Going through the lines below, tally those that include "tetragonal", and give only the number.

⁂

Formula, Space group, Theory, Result
triclinic C9H9Cl3, P-1, r2SCAN+rVV10, single-crystal elastic constant C44 11.2 GPa; single-crystal elastic constant C55 6.1 GPa; single-crystal elastic constant C66 2.3 GPa; single-crystal elastic constant C14 -0.8 GPa; single-crystal elastic constant C15 3.4 GPa; single-crystal elastic constant C16 0.8 GPa
rhombohedral HgSn2I4, R-3m, r2SCAN+rVV10 shifted to the HSE06 gap, computed energy difference ΔE (absorption onset minus band gap) 0.33 eV; direct absorption onset at α = 10 μm⁻¹ 2.89 eV; direct absorption coefficient at 589 nm 0.25 per μm; maximum theoretical PV efficiency for a 0.5-micrometer-thick absorber (direct absorption only) 14.6 %
monoclinic Nb2RhPt6, C2/m, r2SCAN, ε1 at 633 nm 2.2; absorptive part ε2 of the complex permittivity for 633 nm light 32
monoclinic Mg(H2PO4)2·2H2O, P21/c, HSE06, computed Eg^dir 7.70 eV; computed band gap with SOC 7.66 eV
orthorhombic Sc2Ag2Ga3, Cmcm, r2SCAN, ε1 at 633 nm -1.9; absorptive part ε2 of the complex permittivity for 633 nm light 20
cubic Ba2MgPtO6, Fm-3m, r2SCAN, bulk modulus 132 GPa
monoclinic Tl2NpI4Br2, C2/m, r2SCAN+U, nearest-neighbour bond length d(Np–Br) 2.74 Å; nearest-neighbour bond length d(Np–I) 3.01 Å; nearest-neighbour bond length d(Tl–Br) 3.45 Å
monoclinic CaLaIrGe2, C2/m, r2SCAN, spectral reflectance R(λ) at 450 nm 44 %; spectral reflectance R(λ) at 550 nm 45 %; spectral reflectance R(λ) at 633 nm 45 %; spectral reflectance R(λ) at 650 nm 45 %
orthorhombic La3CrSe6, Pnnm, r2SCAN+rVV10 shifted to the HSE06 gap, real part of the refractive index for E ∥ a at 589 nm 3.41; real part of the refractive index for E ∥ b at 589 nm 3.40; real part of the refractive index for E ∥ c at 589 nm 3.47
triclinic TlSbSeS, P-1, r2SCAN+rVV10, E_above_hull 15 meV/atom; cohesive energy Ec 3.12 eV atom⁻¹; mass density 6.43 g/cm^3; formation energy with SOC -0.349 eV atom⁻¹
tetragonal MgAg8, I4/mmm, r2SCAN, interband imaginary permittivity ε″ at 0.5 eV 44; interband imaginary permittivity ε″ at 0.75 eV 11; interband imaginary permittivity ε″ at 1 eV 5.2; interband imaginary permittivity ε″ at 1.25 eV 2.9; interband imaginary permittivity ε″ at 1.5 eV 1.8; interband imaginary permittivity ε″ at 2 eV 0.87
monoclinic Ba6AuI3Br2, C2/m, r2SCAN+rVV10, average Ba Bader charge 1.20 e; average Au Bader charge -2.18 e; average I Bader charge -1.01 e; average Br Bader charge -1.00 e
monoclinic RbLiMoO4, Cc, r2SCAN, single-crystal elastic constant C46 0.1 GPa
Y2Cu3AuGa4, P-4m2, r2SCAN, atomic volume 17.4 Å3/atom
monoclinic CaAg2GaF8, P2/m, r2SCAN, Vzz(Ag) -10.5 ×10²¹ V/m²; asymmetry parameter of the electric field gradient at Ag 0.32; Vzz(Ca) 4.68 ×10²¹ V/m²; asymmetry parameter of the electric field gradient at Ca 0.00; magnitude of CQ(Ca) 4.62 MHz; highest nuclear quadrupole resonance frequency of calcium 0.990 MHz
tetragonal YAg8Zn4, I4/mmm, r2SCAN, interband imaginary permittivity ε″ at 0.5 eV 91; interband imaginary permittivity ε″ at 0.75 eV 71; interband imaginary permittivity ε″ at 1 eV 49; interband imaginary permittivity ε″ at 1.25 eV 34; interband imaginary permittivity ε″ at 1.5 eV 18; interband imaginary permittivity ε″ at 2 eV 10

⁂

- _ANSWER TO THIS TASK_
2